(WHAT YOU HAVE TO DO):
Locate, in the data below, the line that contains "With ML-r2SCAN+rVV10, we obtain for hexagonal" and the line that contains "Calculations on cubic In2O3(100)"; reproduce exactly those two lines and every line between them, nothing more.

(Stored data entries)
..........

- Au1 Co1 Ni2 Zn4 (#166): ML-r²SCAN resistivity times mean free path along best axis 12.0 ×10⁻¹⁶ Ω m²
- Cu1 In2 Tm6 (#12): ML-r²SCAN least unscreened plasma energy over polarisations 1.78 eV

ML-r2SCAN with HSE06 band edges gives Cl_Se in GeSe2 [#60] (in the growth regime where the defect forms most readily) (remark: further charges may be stable) a ΔHf (EF = E_VBM + Eg/2) of 0.84 eV.
ML-r2SCAN+rVV10 gives trigonal Zr5Te6(10-11) on top of rhombohedral TlErS2(0001) (remark: this method failed a lab check) a separation work of 0.30 J/m^2.
ML-HSE predicts that Cu3WO5 [#51] has an electronic part of the relative permittivity (εel) of 5.79.
ML-r²SCAN predicts that the (0001) surface of Co2Fe3Si [P63/mmc] has a r²SCAN adsorption energy of H of -0.61 eV.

Values estimated by a neural network for known or invented materials (not calculations).

Calculations on the sodium nickel tungsten oxide Na2Ni2W3O12 (P2/m, No. 10) with ML-r²SCAN+U yield a shear elastic modulus of 51 GPa.

With ML-r²SCAN, we obtain for CaYPt2In4 intermetallic (Amm2, No. 38) a shear elastic modulus of 37 GPa.

Calculations on TiCd4Ag8Ge3Te8Se8 (C2, No. 5) with ML-r²SCAN+rVV10 yield a shear elastic modulus of 12 GPa.

With ML-r²SCAN, we obtain for As9O (Im-3m, No. 229) a shear elastic modulus of 19 GPa.

Calculations on MgGa2TiN4 (P3m1) with ML-r²SCAN yield a shear elastic modulus of 98 GPa.

With ML-r²SCAN, we obtain for LiSc2Pd intermetallic (F-43m, No. 216) a shear elastic modulus of 23 GPa.

Calculations on Cu2Fe9In6ZnLa2 (P-4m2, No. 115) with ML-r²SCAN yield a shear elastic modulus of 34 GPa.

Calculations on ThCr2Si2-type Ni2SmAs2 with ML-r²SCAN yield a shear elastic modulus of 56 GPa.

Neural-network predictions for known or invented materials (not calculations)

Calculations on Au (100) [Fm-3m]/FeGa3 (001) [P42/mnm] with ML-r2SCAN+rVV10 with HSE06 band edges (remark: this method failed a lab check) yield a Schottky barrier height for electrons of 0.49 eV. With ML-r2SCAN+rVV10 with HSE06 band edges, we obtain for Ag2F (01-11) [P-3m1]/Ba2OTe (001) [P4/nmm] (remark: this method failed a lab check) a Schottky barrier height for electrons of 1.25 eV. With ML-r2SCAN+rVV10 with HSE06 band edges, we obtain for Ti (0001) [P63/mmc]/CaZrO3 (001) [Pnma] (remark: this method failed a lab check) a Schottky barrier height for electrons of 0.67 eV. With ML-r2SCAN+rVV10 with HSE06 band edges, we obtain for ThIr5 (0001) [P6/mmm]/LiCoO2 (10-14) [R-3m] (remark: this method failed a lab check) a Schottky barrier height for electrons of 1.81 eV. With ML-r2SCAN+rVV10 with HSE06 band edges, we obtain for PdSb2 (100) [Pa-3]/SiC (111)B [F-43m] (remark: this method failed a lab check) a Schottky barrier height for electrons of 0.66 eV. Calculations on InTe (110) [Fm-3m]/ScPO4 (100) [I41/amd] with ML-r2SCAN+rVV10 with HSE06 band edges (remark: this method failed a lab check) yield a Schottky barrier height for electrons of 2.21 eV. Calculations on NbGa3 (001) [I4/mmm]/CuInS2 (101) [I-42d] with ML-r2SCAN+rVV10 with HSE06 band edges (remark: this method failed a lab check) yield a Schottky barrier height for electrons of 0.23 eV. With ML-r2SCAN+rVV10 with HSE06 band edges, we obtain for P21/c MoO2(10-1) on P212121 BaSiO3(001) (remark: this method failed a lab check) a Schottky barrier height for electrons of 3.05 eV.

ML-r2SCAN+rVV10 predicts that Pt(111) on Ti2N(111) (anti-rutile structure) (remark: this method failed a lab check) has a work of separation of 4.41 J/m².
ML-r2SCAN+rVV10 predicts that a Ba(110)/TiC(001) stack (remark: this method failed a lab check) has a work of separation of 1.36 J/m².
ML-r2SCAN+rVV10 predicts that Hf<sub>0.44</sub>Al<sub>0.29</sub>La<sub>0.27</sub>O<sub>1.72</sub> glass (remark: a learned potential made the glass) has a formation energy of -3.63 eV/atom.
ML-r²SCAN predicts that the Pt<sub>3</sub>Ba/a-ZrO<sub>2</sub> interface (remark: a learned potential made the glass) has a unrelaxed work of separation of 1.70 J/m².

Predictions of a model fitted to DFT (not first-principles results):

Calculations on cubic CsF(100) on cubic AlAs(100) with ML-r2SCAN+rVV10 yield a potential step due to the interface dipole of -3.3 eV.

With ML-r2SCAN+rVV10, we obtain for orthorhombic AgCu2PS4(110) on rhombohedral RbTbS2(10-11) a potential step due to the interface dipole of 1.5 eV.

With ML-r2SCAN+rVV10, we obtain for tetragonal CdSnAs2(101) on cubic Ag2O(110), lattice match 3 a potential step due to the interface dipole of 0.2 eV.

Calculations on cubic KMgF3(100) on tetragonal BaO2(001), lattice match 2 with ML-r2SCAN+rVV10 yield a potential step due to the interface dipole of 0.4 eV.

Calculations on P63/mmc PtSb(10-11) on F-43m CdTe(110) with ML-r2SCAN+rVV10 yield a potential step due to the interface dipole of 0.4 eV.

With ML-r2SCAN+rVV10, we obtain for monoclinic HfO2(11-1) on monoclinic AlGa3N4(010) [wurtzite (11-20)] a potential step due to the interface dipole of 0.0 eV.

Calculations on cubic TiW(110) [bcc (110)] on monoclinic BaTi2O5(10-1) with ML-r2SCAN+rVV10 yield a potential step due to the interface dipole of 0.7 eV.

With ML-r2SCAN+rVV10, we obtain for face-centered cubic Pt(110) on rhombohedral InBO3(10-11) a potential step due to the interface dipole of 0.3 eV.

Calculations on cubic GaSb(100) on tetragonal Sm2O2Te(103) with ML-r2SCAN+rVV10 yield a potential step due to the interface dipole of 1.1 eV.

Calculations on TiO2(110) (P4_2/mnm) on orthorhombic Si2N2O(110) with ML-r2SCAN+rVV10 yield a potential step due to the interface dipole of -0.8 eV.

Calculations on I4/mmm TiAl3(001) on P4mm PbTiO3(100) with ML-r2SCAN+rVV10 yield a potential step due to the interface dipole of 0.6 eV.

With ML-r2SCAN+rVV10, we obtain for hexagonal Zr5Al3C(10-10) on cubic Ge(110), lattice match 2 a potential step due to the interface dipole of 0.0 eV.

With ML-r2SCAN+rVV10, we obtain for F-43m CuCl(110) on Pm-3m K3OI(100) a potential step due to the interface dipole of 2.4 eV.

Calculations on cubic In2O3(100) on B3 AlSb(100) with ML-r2SCAN+rVV10 yield a potential step due to the interface dipole of -0.2 eV.

Calculations on trigonal ThCu2P2(0001) on tetragonal InGaSb2(100) [zincblende (110)] with ML-r2SCAN+rVV10 yield a potential step due to the interface dipole of 0.2 eV.

With ML-r2SCAN+rVV10, we obtain for monoclinic Pb2O3(100) on zinc-blende BN(110) a potential step due to the interface dipole of -1.3 eV.

With ML-r2SCAN+rVV10, we obtain for orthorhombic Bi2O2S(021) on cubic Si(111), lattice match 2 a potential step due to the interface dipole of -1.0 eV.

Calculations on monoclinic SrAl4O7(001) on rhombohedral NaInSe2(11-20), lattice match 2 with ML-r2SCAN+rVV10 yield a potential step due to the interface dipole of 0.3 eV.

Calculations on cubic YNiBi(110) on cubic SrSe(100) with ML-r2SCAN+rVV10 yield a potential step due to the interface dipole of 1.2 eV.

With ML-r2SCAN+rVV10, we obtain for trigonal CaI2(0001) on C-type Lu2Si2O7(110) a potential step due to the interface dipole of -0.3 eV.

Calculations on hexagonal Pt2B(0001) on trigonal GaPO4(10-10) with ML-r2SCAN+rVV10 yield a potential step due to the interface dipole of -0.5 eV.

With ML-r2SCAN+rVV10, we obtain for rhombohedral CdCl2(0001) on Nd2GeI2(0001) (R-3m) a potential step due to the interface dipole of 0.0 eV.

With ML-r2SCAN+rVV10, we obtain for tetragonal Ca2ZnN2(001) on rhombohedral Tl2O(0001) a potential step due to the interface dipole of -1.8 eV.

Calculations on R3m MoS2(0001) on Fdd2 Sr3P4(110) with ML-r2SCAN+rVV10 yield a potential step due to the interface dipole of 1.3 eV.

..........

(WRITTEN RESPONSE):
With ML-r2SCAN+rVV10, we obtain for hexagonal Zr5Al3C(10-10) on cubic Ge(110), lattice match 2 a potential step due to the interface dipole of 0.0 eV.

With ML-r2SCAN+rVV10, we obtain for F-43m CuCl(110) on Pm-3m K3OI(100) a potential step due to the interface dipole of 2.4 eV.

Calculations on cubic In2O3(100) on B3 AlSb(100) with ML-r2SCAN+rVV10 yield a potential step due to the interface dipole of -0.2 eV.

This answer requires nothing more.